> Activity
Whenever a line below includes "absolute", add it to the tally, then give the total and nothing more.
□ □ □ □
Task: estimate the ML-r²SCAN+rVV10 result for monoclinic P2 Se6 Si2 (Pc, monoclinic) (absolute temperature 300 K).
Answer: isotopically pure κph 1.76 W/mK

Task: estimate the ML-r²SCAN result for monoclinic B1 O11 S1 Y7 (P21, monoclinic).
Answer: isotopically pure average lattice thermal conductivity at 300 K (r2SCAN, BTE) 2.25 W/mK

Task: estimate the ML-r²SCAN+rVV10 result for orthorhombic As2 Be1 Sr2 (Cmc21, orthorhombic).
Answer: isotopically pure average lattice thermal conductivity at 300 K (r2SCAN, BTE) 3.11 W/mK

Q: What does ML-r²SCAN give for monoclinic Bi1 Br1 Mg1 S2 (C2/c, monoclinic) (absolute temperature 300 K)?
A: The isotopically pure κph is 1.46 W/mK.

Q: What does ML-r²SCAN+rVV10 give for monoclinic H2 K1 Na1 S2 (C2/m, monoclinic)?
A: The isotopically pure average lattice thermal conductivity at 300 K (r2SCAN, BTE) is 1.12 W/mK.

Q: What does ML-r²SCAN give for monoclinic Al1 Ba1 F6 Li1 (P21/c, monoclinic) (absolute temperature 300 K)?
A: The isotopically pure κph is 1.31 W/mK.

Task: estimate the ML-r²SCAN result for orthorhombic Ca9 Cd6 S4 Se11 (Cmmm, orthorhombic).
Answer: isotopically pure average lattice thermal conductivity at 300 K (r2SCAN, BTE) 2.75 W/mK

Q: What does ML-r²SCAN give for monoclinic F1 H1 O6 Sc2 Zn3 (P2/m, monoclinic) (temperature: 300)?
A: The isotopically pure average lattice thermal conductivity at 300 K (r2SCAN, BTE) is 7.2 W/mK.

Learned estimates of DFT results

Calculations on Pnnm Zr2Se(010) on Pm-3m BaSnO3(100) with ML-r²SCAN+rVV10 with HSE06 band edges (remark: this method failed a lab check) yield a Schottky barrier to the conduction band of -0.79 eV.

With an ML model of the study of a defect (r²SCAN, against HSE06's band edges), we obtain for a H interstitial in trigonal Ca<sub>2</sub>MgO<sub>3</sub> (space group P-3m1) (remark: further charges may be stable) a formation energy of the defect with the Fermi level at mid-gap, under growth conditions that favour it of 1.54 eV.

Calculations on orthorhombic Ag<sub>3</sub>LiNb<sub>12</sub>O<sub>32</sub> (space group P222) with ML-DFT-r2SCAN yield an ε<sub>∞</sub> (r2SCAN) of 5.80.

Calculations on the Pt self-interstitial in hexagonal Tl<sub>2</sub>PtS<sub>2</sub> (space group P6<sub>3</sub>/mcm) (in the growth that favours it most) with ML-r²SCAN+rVV10 with HSE06 band edges (remark: further charges may be stable) yield a midgap formation energy of 1.50 eV.

Calculations on amorphous Ta72Si24Hf4 oxide with ML-r²SCAN+rVV10 (remark: a learned potential made the glass) yield a ρ of 6.29 g/cm3.

With ML-r²SCAN with HSE06 band edges, we obtain for the Nb<sub>3</sub>Ga<sub>2</sub>/3C-SiC (100) interface (remark: this method failed a lab check) a Schottky barrier to the conduction band of 0.50 eV.

With ML-DFT-r2SCAN, we obtain for monoclinic La<sub>3</sub>Be<sub>2</sub>Al<sub>7</sub>In<sub>6</sub>S<sub>26</sub> (space group C2/c) an estimated energy gap of 2.43 eV.

Calculations on a Cu<sub>3</sub>Ga/HfSiO<sub>4</sub> gate stack with ML-DFT-r2SCAN (remark: a learned potential made the glass) yield a rigid work of separation of 0.50 J m-2.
Estimates, from a fitted model

# ML-estimated incompressibility [GPa]; ML-estimated room-temperature thermal conductivity [W/m·K]; ML-estimated Debye temperature θ_D [K]
Ni0.4Pt0.6N2: 280 42 510
Fe₇Ti (P4/mmm): 149 24 430
Mg₅SnP: 46.3 8 400
Ca₃MgGeN₄: 105 3.2 520
Mg₀.₇₁Fe₀.₂₉O: 159 9 740
PbBiF5: 47.4 0.68 220
PrW₂: 145 16 220
MnClO: 32.3 3.3 280
NaFe3As3H4O12F2: 69 1.8 410
magnesium orthotellurate: 146 5.7 610
NaBiSe3O8: 35.4 1.0 250
KDyBi6Se8S3: 41.0 0.55 170
Sr₄DyGa₃O₁₀ (Cm): 99 1.8 400
POF3: 11.1 1.8 240
In₄SiC₄: 104 6.9 340
Ni₃Cu₂Ge: 169 48 370
CoIn1.25Ni3.75 (P4/mmm): 159 24 330
Y₃Mg₇In₄: 51 29 290
Ba4NaW2N7: 71 1.9 260
GaAsRh: 135 7.2 290
MoNiC₂: 272 27 630
ZrAs₁.₅₈S₀.₀₂₃₄Se₀.₃₆₆₆: 117 4.4 360
ZrN₂: 285 27 710
KCu2H3V2O8F2: 52 1.8 390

ML-HSE06 with spin–orbit coupling gives the Al0.25Ga0.75Sb/Al0.9375Ga0.0625Sb heterojunction on GaSb(001) (remark: this method failed a lab check) a valence band step from Al0.9375Ga0.0625Sb to Al0.25Ga0.75Sb of 0.31 eV.

ML-HSE06 with spin–orbit coupling predicts that the InP/In0.3125Al0.6875As0.625P0.375 heterojunction on GaP0.3125Sb0.6875(001) (remark: this method failed a lab check) has a valence band step from In0.3125Al0.6875As0.625P0.375 to InP of -0.10 eV.

ML-HSE06 with spin–orbit coupling gives the InAs/In0.25Al0.75P heterojunction on AlSb(110) (remark: this method failed a lab check) a valence band step from In0.25Al0.75P to InAs of 0.31 eV.

ML-HSE06 with spin–orbit coupling predicts that the In0.125Al0.625Ga0.25N/In0.0625Al0.6875Ga0.25N heterojunction on GaN(0001) (remark: this method failed a lab check) has a valence band step from In0.0625Al0.6875Ga0.25N to In0.125Al0.625Ga0.25N of 0.10 eV.

ML-HSE06 with spin–orbit coupling predicts that In0.5625Al0.3125Ga0.125As/In0.875Ga0.125As on GaAs(001) (remark: this method failed a lab check) has a valence band step from In0.875Ga0.125As to In0.5625Al0.3125Ga0.125As of -0.27 eV.

ML-HSE06 with spin–orbit coupling predicts that the In0.125Ga0.875As0.9375P0.0625/In0.1875Al0.5625Ga0.25As heterojunction on Ge(110) (remark: this method failed a lab check) has a valence band step from In0.1875Al0.5625Ga0.25As to In0.125Ga0.875As0.9375P0.0625 of 0.26 eV.

ML-HSE06 with spin–orbit coupling predicts that the Al0.9375Ga0.0625Sb/InP heterojunction on InAs(110) (remark: this method failed a lab check) has a valence band step from InP to Al0.9375Ga0.0625Sb of 0.59 eV.

ML-HSE06 with spin–orbit coupling predicts that the AlP0.375Sb0.625/Hg0.3125Mg0.6875S0.5Te0.5 heterojunction on GaAs(001) (remark: this method failed a lab check) has a valence band step from Hg0.3125Mg0.6875S0.5Te0.5 to AlP0.375Sb0.625 of 0.72 eV.

ML-HSE06 with spin–orbit coupling gives the Zn0.5625Cd0.4375Se/In0.5Al0.5As heterojunction on In0.5Al0.5As0.5625P0.4375(001) (remark: this method failed a lab check) a valence band step from In0.5Al0.5As to Zn0.5625Cd0.4375Se of -0.64 eV.

ML-HSE06 with spin–orbit coupling predicts that the Ge/In0.25Al0.25Ga0.5As0.0625P0.9375 heterojunction on Ge(110) (remark: this method failed a lab check) has a valence band step from In0.25Al0.25Ga0.5As0.0625P0.9375 to Ge of 1.11 eV.

ML-HSE06 with spin–orbit coupling gives the GaAs0.8125P0.1875/Al0.3125Ga0.6875P heterojunction on InAs0.0625P0.9375(001) (remark: this method failed a lab check) a valence band step from Al0.3125Ga0.6875P to GaAs0.8125P0.1875 of 0.35 eV.

ML-HSE06 with spin–orbit coupling predicts that the In0.875Al0.125As0.0625P0.9375/In0.625Ga0.375P heterojunction on InP(001) (remark: this method failed a lab check) has a valence band step from In0.625Ga0.375P to In0.875Al0.125As0.0625P0.9375 of -0.16 eV.

ML-HSE06 with spin–orbit coupling gives the GaAs/GaAs0.9375P0.0625 heterojunction on Zn0.6875Cd0.3125S(001) (remark: this method failed a lab check) a valence band step from GaAs0.9375P0.0625 to GaAs of 0.03 eV.

ML-HSE06 with spin–orbit coupling gives the Al0.0625Ga0.9375As0.1875Sb0.8125/GaAs0.25P0.75 heterojunction on GaP(110) (remark: this method failed a lab check) a valence band step from GaAs0.25P0.75 to Al0.0625Ga0.9375As0.1875Sb0.8125 of 1.49 eV.

ML-HSE06 with spin–orbit coupling gives the In0.25Al0.75N/In0.0625Ga0.9375N heterojunction on GaN(0001) (remark: this method failed a lab check) a valence band step from In0.0625Ga0.9375N to In0.25Al0.75N of -0.23 eV.

ML-HSE06 with spin–orbit coupling gives GaAs0.25P0.75/MgSe0.75Te0.25 on In0.1875Ga0.8125P(001) (remark: this method failed a lab check) a valence band step from MgSe0.75Te0.25 to GaAs0.25P0.75 of 0.50 eV.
□ □ □ □
> Output
3